Transcribe the material from its first line onward, ending with the line that contains "antiperovskite Mn4N (Pm-3m), H" and adding nothing beyond it.
╭─ Given entries
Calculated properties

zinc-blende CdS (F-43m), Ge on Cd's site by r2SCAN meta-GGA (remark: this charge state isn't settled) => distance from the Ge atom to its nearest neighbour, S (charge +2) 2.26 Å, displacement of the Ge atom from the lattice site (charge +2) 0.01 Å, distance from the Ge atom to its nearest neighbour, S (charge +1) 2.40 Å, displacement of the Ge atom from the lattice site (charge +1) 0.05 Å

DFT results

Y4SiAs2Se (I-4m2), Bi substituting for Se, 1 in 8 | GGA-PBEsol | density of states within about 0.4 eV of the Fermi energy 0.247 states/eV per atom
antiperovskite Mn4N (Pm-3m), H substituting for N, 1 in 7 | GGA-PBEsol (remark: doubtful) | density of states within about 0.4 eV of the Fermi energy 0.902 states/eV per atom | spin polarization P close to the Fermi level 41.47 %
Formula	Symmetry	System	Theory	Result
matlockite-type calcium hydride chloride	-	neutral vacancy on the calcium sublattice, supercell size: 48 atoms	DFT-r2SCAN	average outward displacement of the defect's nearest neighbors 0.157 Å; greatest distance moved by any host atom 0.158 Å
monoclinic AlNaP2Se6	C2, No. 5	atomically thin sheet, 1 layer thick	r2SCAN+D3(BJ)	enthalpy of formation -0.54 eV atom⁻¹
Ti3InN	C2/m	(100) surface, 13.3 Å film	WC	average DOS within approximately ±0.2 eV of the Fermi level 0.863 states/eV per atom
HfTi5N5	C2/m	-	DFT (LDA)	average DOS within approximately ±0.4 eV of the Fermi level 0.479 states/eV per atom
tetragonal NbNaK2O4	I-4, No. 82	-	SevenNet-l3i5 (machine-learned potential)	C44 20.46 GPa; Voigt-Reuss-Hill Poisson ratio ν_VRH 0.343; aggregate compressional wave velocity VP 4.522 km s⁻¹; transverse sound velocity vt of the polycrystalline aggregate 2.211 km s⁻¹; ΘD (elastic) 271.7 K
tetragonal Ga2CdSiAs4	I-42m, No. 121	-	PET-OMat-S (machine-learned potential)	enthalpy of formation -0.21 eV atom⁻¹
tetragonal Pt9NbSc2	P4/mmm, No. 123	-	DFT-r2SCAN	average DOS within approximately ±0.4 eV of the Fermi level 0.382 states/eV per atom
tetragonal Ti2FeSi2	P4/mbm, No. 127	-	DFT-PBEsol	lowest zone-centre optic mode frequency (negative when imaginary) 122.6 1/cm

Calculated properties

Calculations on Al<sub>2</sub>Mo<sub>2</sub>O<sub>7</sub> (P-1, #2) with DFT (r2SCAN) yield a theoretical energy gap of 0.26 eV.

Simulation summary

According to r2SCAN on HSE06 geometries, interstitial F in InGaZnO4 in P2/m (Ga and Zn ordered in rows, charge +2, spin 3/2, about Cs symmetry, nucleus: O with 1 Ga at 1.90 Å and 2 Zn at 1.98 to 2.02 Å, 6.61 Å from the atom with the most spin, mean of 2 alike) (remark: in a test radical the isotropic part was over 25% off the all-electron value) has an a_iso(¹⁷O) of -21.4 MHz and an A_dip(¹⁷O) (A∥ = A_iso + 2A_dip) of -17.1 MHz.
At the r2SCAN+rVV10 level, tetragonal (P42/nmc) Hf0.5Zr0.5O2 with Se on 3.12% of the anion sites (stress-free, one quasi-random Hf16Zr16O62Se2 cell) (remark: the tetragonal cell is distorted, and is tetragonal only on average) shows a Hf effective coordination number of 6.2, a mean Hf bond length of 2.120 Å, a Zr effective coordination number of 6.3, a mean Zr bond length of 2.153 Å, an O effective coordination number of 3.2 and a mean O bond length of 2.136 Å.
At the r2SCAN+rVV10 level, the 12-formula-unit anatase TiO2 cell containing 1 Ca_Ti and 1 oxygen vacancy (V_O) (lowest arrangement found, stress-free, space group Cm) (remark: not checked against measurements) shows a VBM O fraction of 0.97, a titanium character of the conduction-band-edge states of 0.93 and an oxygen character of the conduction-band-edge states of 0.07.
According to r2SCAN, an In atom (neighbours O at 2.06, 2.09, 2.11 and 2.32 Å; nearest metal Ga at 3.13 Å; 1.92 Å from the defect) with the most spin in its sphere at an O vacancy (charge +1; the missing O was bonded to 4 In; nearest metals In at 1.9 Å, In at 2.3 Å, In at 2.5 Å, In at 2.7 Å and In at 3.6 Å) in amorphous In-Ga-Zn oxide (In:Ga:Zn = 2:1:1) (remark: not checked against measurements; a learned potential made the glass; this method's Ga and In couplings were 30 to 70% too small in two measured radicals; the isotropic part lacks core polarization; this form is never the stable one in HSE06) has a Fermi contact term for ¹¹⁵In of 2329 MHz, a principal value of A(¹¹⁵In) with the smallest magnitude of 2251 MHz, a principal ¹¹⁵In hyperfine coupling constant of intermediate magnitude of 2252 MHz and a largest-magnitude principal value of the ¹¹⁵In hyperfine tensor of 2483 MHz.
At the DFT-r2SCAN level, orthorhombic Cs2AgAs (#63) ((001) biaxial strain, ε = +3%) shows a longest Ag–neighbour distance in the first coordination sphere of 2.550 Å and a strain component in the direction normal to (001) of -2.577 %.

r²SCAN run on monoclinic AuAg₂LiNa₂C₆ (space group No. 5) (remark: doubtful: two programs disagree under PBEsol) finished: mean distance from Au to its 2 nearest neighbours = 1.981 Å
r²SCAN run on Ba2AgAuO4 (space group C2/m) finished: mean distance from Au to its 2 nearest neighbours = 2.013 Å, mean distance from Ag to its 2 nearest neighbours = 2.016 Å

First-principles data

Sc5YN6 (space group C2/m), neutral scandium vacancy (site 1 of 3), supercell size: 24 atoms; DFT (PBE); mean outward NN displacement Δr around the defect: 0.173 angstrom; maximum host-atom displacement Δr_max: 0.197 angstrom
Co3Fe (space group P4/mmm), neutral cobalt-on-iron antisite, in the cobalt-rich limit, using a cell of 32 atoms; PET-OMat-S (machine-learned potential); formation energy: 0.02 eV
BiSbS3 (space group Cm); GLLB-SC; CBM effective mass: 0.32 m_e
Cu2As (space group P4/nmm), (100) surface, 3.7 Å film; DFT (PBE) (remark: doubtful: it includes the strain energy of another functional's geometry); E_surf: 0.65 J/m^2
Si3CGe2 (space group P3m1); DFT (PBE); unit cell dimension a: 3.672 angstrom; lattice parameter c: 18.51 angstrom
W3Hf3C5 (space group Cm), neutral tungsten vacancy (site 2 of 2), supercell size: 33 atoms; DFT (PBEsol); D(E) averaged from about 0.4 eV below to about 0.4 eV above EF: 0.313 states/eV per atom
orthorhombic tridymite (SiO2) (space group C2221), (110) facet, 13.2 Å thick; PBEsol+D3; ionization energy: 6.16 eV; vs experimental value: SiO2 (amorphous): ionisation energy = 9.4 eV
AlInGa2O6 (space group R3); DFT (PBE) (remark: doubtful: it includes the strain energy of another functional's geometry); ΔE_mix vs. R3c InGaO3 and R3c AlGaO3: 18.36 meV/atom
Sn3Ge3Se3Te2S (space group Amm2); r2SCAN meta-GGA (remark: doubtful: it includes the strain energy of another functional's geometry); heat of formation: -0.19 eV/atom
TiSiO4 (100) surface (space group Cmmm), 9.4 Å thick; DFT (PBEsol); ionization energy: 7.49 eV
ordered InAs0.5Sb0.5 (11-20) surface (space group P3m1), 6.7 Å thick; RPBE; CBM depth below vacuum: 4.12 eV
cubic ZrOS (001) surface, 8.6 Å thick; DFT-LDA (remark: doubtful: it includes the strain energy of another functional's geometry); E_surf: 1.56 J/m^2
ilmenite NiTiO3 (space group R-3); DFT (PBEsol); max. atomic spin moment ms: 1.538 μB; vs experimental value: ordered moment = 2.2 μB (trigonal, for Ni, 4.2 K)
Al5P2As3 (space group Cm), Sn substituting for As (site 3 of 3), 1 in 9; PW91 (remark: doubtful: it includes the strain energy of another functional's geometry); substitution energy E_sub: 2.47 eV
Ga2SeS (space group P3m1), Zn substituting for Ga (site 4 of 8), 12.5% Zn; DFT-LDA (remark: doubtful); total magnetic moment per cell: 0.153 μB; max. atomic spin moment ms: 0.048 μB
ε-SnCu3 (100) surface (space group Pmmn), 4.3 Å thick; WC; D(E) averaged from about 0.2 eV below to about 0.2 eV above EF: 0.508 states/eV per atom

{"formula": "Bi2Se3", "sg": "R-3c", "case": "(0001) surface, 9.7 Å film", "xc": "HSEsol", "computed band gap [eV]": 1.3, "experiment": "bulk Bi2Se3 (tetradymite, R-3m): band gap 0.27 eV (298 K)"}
╰─
• **Answer box**
Calculated properties

zinc-blende CdS (F-43m), Ge on Cd's site by r2SCAN meta-GGA (remark: this charge state isn't settled) => distance from the Ge atom to its nearest neighbour, S (charge +2) 2.26 Å, displacement of the Ge atom from the lattice site (charge +2) 0.01 Å, distance from the Ge atom to its nearest neighbour, S (charge +1) 2.40 Å, displacement of the Ge atom from the lattice site (charge +1) 0.05 Å

DFT results

Y4SiAs2Se (I-4m2), Bi substituting for Se, 1 in 8 | GGA-PBEsol | density of states within about 0.4 eV of the Fermi energy 0.247 states/eV per atom
antiperovskite Mn4N (Pm-3m), H substituting for N, 1 in 7 | GGA-PBEsol (remark: doubtful) | density of states within about 0.4 eV of the Fermi energy 0.902 states/eV per atom | spin polarization P close to the Fermi level 41.47 %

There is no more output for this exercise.